EXERCISE REQUIREMENTS> Lines to return, exactly: from the line with "- F3Ga3Al8 [Immm]: ML-r²SCAN" to the line with "- ScTaZr [P4/nmm]: ML-r²SCAN" in the entries below, both included.

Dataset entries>
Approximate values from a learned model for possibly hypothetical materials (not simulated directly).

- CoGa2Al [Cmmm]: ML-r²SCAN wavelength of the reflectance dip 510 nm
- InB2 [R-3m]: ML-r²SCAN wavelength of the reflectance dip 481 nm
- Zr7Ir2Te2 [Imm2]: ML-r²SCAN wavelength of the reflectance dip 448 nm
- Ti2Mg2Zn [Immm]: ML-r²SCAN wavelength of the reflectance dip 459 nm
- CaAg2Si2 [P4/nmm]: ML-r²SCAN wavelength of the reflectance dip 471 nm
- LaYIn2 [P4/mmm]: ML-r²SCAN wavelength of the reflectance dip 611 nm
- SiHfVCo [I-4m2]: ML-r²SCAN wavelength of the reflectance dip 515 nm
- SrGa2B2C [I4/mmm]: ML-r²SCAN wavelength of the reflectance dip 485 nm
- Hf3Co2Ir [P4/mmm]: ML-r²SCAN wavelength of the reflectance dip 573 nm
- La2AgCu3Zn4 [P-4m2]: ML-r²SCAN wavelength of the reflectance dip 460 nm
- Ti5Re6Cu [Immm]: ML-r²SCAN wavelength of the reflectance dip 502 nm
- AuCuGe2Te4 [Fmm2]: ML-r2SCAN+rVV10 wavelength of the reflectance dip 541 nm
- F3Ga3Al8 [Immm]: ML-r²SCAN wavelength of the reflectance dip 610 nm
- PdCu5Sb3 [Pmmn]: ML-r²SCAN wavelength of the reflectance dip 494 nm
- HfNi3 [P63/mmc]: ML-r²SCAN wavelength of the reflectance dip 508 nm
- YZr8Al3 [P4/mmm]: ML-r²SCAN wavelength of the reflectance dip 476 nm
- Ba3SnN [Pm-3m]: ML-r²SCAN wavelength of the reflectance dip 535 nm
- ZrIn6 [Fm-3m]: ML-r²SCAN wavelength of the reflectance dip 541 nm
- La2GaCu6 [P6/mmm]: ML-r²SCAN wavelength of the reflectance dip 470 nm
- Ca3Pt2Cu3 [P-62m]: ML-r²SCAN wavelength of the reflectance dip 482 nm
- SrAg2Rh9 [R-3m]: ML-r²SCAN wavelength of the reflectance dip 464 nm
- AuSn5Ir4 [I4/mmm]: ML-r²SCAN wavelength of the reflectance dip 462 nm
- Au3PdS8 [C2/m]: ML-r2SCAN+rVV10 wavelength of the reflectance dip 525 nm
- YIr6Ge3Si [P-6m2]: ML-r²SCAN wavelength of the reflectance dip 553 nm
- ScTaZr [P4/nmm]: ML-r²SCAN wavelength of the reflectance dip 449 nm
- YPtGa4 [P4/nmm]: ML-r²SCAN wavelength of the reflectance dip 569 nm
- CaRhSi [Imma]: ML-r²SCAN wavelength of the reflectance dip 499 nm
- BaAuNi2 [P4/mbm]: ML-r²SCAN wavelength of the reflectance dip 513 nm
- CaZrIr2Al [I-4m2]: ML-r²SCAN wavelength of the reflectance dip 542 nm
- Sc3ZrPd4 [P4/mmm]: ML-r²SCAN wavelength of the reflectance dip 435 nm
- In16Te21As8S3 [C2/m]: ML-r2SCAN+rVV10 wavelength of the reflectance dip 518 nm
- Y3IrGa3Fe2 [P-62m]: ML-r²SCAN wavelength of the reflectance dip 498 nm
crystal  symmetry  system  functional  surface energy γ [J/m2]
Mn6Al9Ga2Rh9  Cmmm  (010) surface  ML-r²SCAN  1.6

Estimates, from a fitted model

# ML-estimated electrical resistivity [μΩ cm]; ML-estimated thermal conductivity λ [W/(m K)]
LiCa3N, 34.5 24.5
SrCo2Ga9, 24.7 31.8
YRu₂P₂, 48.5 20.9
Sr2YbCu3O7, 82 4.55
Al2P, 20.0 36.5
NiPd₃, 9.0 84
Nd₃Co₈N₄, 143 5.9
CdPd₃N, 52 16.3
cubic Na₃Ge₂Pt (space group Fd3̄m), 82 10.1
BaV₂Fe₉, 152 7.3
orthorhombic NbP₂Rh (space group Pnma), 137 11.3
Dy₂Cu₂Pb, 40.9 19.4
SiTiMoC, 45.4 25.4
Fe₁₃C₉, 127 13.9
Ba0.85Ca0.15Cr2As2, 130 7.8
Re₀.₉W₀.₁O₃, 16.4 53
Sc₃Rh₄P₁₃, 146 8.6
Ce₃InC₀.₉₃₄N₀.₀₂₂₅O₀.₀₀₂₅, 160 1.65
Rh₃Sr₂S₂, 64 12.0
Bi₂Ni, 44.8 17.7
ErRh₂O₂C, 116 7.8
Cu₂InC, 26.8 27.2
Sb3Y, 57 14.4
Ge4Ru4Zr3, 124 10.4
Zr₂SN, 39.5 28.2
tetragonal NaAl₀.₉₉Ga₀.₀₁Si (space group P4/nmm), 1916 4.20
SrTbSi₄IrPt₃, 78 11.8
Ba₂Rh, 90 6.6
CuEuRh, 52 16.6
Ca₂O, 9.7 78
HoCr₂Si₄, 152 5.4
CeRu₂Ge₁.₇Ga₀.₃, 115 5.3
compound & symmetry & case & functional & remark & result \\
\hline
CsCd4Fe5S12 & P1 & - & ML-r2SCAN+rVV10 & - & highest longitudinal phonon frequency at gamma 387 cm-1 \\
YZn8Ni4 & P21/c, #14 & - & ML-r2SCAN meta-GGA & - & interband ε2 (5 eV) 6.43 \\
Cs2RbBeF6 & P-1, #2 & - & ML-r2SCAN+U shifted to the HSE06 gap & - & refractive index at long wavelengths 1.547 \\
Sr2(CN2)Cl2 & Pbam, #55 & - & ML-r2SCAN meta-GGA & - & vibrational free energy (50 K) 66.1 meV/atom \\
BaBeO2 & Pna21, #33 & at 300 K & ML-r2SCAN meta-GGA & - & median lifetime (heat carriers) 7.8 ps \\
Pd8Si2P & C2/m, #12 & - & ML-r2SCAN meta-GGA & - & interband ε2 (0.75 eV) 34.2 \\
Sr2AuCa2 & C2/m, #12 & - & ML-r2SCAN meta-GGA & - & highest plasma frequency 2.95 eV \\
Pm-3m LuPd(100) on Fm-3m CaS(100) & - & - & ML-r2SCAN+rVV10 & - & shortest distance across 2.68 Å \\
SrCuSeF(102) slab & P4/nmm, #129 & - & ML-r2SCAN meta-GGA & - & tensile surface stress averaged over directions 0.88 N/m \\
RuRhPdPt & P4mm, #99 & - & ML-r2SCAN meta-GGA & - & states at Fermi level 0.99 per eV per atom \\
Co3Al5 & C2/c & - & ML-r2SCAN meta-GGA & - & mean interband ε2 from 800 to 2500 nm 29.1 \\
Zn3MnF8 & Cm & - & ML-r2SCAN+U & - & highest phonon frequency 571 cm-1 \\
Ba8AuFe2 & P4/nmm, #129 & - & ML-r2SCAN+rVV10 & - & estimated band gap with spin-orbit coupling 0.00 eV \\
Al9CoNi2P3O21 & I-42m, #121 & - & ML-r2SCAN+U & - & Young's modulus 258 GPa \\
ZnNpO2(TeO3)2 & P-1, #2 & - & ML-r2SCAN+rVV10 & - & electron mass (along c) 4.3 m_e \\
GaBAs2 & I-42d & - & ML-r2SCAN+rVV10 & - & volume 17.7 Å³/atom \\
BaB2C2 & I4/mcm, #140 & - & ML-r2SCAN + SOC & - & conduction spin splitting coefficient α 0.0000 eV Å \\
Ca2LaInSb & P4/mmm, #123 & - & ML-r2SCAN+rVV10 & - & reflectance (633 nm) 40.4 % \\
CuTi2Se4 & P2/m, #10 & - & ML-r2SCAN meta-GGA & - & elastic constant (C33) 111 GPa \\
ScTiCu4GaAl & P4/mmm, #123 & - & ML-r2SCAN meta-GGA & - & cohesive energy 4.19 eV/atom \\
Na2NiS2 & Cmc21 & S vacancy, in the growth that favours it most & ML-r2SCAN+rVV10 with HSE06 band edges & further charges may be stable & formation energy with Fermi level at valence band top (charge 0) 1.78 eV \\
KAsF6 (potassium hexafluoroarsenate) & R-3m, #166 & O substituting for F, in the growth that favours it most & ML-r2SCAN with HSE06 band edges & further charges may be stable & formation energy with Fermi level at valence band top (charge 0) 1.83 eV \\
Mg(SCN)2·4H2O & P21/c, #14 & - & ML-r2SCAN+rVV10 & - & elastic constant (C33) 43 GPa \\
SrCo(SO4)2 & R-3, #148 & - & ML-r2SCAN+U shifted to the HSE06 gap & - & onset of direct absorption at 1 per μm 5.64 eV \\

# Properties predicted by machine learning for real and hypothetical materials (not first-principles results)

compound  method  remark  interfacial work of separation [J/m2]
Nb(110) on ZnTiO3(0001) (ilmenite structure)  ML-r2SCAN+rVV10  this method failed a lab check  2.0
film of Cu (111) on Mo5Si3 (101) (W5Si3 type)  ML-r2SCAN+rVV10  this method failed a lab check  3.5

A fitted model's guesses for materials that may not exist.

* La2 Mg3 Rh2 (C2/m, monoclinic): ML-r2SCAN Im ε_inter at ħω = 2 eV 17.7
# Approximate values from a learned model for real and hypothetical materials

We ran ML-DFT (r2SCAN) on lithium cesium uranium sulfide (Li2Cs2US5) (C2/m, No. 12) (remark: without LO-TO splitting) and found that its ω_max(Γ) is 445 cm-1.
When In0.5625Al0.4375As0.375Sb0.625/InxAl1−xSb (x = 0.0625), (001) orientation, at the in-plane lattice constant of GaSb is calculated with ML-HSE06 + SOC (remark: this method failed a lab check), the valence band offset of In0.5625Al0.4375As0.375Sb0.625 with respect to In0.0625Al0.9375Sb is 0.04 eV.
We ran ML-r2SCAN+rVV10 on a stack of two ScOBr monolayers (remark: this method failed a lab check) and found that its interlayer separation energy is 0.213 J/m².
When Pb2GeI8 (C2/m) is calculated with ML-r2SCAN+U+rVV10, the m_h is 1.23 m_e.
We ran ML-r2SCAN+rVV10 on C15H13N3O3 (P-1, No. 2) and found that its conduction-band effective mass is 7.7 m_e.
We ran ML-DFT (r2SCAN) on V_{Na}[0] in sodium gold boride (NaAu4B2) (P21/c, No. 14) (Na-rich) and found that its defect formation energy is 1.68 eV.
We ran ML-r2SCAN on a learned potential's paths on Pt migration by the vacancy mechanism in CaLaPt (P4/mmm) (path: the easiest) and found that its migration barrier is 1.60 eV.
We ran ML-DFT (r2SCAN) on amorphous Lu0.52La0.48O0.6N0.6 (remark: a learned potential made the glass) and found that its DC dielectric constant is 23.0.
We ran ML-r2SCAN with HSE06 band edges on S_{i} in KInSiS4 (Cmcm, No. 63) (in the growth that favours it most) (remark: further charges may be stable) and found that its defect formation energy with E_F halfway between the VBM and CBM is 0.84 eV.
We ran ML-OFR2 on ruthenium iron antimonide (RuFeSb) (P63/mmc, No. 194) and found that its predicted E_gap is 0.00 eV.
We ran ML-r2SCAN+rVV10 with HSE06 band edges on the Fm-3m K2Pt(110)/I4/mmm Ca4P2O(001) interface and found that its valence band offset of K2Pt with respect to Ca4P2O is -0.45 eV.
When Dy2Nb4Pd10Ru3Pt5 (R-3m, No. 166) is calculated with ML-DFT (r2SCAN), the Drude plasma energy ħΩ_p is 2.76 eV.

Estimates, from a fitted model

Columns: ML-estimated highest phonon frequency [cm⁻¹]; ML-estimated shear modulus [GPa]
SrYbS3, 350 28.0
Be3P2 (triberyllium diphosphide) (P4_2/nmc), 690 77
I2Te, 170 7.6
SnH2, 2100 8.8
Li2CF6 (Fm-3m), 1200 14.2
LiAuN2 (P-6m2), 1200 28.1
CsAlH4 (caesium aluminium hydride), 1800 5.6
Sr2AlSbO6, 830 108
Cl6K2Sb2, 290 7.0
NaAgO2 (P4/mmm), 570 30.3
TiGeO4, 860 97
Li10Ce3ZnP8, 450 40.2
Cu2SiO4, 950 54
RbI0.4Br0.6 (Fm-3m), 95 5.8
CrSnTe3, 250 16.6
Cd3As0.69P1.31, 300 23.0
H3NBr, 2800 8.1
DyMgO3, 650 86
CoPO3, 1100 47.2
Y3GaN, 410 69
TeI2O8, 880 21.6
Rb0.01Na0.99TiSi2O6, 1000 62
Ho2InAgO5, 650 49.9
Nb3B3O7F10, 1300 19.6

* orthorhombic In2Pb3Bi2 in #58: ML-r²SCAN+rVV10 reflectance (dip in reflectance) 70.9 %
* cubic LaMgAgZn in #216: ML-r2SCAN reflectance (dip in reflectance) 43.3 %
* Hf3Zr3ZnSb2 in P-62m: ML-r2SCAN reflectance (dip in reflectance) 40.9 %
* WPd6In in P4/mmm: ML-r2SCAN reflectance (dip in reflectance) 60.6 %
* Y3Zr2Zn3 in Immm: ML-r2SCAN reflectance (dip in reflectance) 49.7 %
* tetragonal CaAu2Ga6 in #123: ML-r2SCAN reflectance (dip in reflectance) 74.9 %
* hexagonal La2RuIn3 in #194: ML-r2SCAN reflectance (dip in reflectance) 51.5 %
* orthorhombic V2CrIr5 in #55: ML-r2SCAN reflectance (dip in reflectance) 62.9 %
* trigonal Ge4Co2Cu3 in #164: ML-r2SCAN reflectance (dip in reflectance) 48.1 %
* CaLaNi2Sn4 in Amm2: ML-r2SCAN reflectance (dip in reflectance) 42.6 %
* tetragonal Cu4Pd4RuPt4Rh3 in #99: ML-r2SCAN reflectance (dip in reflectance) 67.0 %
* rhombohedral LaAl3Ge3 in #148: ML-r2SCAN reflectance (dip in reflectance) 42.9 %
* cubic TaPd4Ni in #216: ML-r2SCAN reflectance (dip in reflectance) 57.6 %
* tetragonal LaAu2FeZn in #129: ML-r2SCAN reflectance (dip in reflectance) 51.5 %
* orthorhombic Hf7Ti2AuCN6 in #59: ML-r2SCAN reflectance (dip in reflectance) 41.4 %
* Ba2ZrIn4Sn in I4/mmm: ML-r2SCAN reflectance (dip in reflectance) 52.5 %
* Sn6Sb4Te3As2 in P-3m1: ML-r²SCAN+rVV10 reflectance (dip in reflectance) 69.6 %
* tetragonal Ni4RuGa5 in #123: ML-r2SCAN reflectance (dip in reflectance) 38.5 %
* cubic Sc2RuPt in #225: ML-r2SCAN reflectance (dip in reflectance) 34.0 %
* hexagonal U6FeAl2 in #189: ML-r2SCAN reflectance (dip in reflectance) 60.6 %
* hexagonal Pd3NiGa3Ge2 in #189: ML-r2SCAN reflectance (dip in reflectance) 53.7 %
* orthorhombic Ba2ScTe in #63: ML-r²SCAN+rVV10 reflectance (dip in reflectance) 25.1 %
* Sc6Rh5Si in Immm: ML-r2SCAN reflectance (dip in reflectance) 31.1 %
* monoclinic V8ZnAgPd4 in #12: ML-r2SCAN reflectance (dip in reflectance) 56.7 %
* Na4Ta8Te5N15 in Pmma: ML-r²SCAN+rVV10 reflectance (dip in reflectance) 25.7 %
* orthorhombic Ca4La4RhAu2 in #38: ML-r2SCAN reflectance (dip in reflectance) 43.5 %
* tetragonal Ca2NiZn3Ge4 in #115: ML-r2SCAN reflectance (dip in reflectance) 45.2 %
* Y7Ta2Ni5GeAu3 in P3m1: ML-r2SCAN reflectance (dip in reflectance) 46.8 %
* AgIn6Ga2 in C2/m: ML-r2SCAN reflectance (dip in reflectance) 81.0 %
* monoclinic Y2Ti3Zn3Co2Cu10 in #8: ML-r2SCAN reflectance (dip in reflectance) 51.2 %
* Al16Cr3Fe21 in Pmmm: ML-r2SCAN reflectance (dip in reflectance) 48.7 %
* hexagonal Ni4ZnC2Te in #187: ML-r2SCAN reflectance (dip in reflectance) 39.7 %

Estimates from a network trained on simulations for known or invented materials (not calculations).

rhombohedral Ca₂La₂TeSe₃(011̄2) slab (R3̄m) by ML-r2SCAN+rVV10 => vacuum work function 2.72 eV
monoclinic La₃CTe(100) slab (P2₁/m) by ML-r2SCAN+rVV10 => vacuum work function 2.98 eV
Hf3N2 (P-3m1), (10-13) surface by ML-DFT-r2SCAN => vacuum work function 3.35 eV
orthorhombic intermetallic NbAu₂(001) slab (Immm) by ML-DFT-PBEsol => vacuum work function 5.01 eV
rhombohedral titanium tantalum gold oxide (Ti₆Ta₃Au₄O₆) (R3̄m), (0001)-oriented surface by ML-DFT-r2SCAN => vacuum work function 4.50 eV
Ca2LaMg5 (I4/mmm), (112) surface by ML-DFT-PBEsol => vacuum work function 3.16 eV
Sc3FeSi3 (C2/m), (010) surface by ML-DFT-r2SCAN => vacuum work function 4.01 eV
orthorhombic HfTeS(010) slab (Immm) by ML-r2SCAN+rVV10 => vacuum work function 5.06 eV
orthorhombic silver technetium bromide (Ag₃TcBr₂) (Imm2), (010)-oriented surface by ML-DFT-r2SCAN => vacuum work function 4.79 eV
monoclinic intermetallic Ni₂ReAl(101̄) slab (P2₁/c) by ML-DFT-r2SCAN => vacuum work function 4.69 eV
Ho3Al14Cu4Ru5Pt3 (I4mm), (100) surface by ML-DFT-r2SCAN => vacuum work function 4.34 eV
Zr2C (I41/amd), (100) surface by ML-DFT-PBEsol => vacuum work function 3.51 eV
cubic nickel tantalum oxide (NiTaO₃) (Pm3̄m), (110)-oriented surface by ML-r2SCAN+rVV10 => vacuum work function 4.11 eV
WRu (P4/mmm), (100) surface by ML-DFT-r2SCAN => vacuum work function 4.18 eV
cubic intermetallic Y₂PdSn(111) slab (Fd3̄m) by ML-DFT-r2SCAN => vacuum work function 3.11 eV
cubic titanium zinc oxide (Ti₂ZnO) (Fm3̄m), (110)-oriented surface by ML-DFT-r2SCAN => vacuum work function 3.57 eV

TASK SOLUTION>
- F3Ga3Al8 [Immm]: ML-r²SCAN wavelength of the reflectance dip 610 nm
- PdCu5Sb3 [Pmmn]: ML-r²SCAN wavelength of the reflectance dip 494 nm
- HfNi3 [P63/mmc]: ML-r²SCAN wavelength of the reflectance dip 508 nm
- YZr8Al3 [P4/mmm]: ML-r²SCAN wavelength of the reflectance dip 476 nm
- Ba3SnN [Pm-3m]: ML-r²SCAN wavelength of the reflectance dip 535 nm
- ZrIn6 [Fm-3m]: ML-r²SCAN wavelength of the reflectance dip 541 nm
- La2GaCu6 [P6/mmm]: ML-r²SCAN wavelength of the reflectance dip 470 nm
- Ca3Pt2Cu3 [P-62m]: ML-r²SCAN wavelength of the reflectance dip 482 nm
- SrAg2Rh9 [R-3m]: ML-r²SCAN wavelength of the reflectance dip 464 nm
- AuSn5Ir4 [I4/mmm]: ML-r²SCAN wavelength of the reflectance dip 462 nm
- Au3PdS8 [C2/m]: ML-r2SCAN+rVV10 wavelength of the reflectance dip 525 nm
- YIr6Ge3Si [P-6m2]: ML-r²SCAN wavelength of the reflectance dip 553 nm
- ScTaZr [P4/nmm]: ML-r²SCAN wavelength of the reflectance dip 449 nm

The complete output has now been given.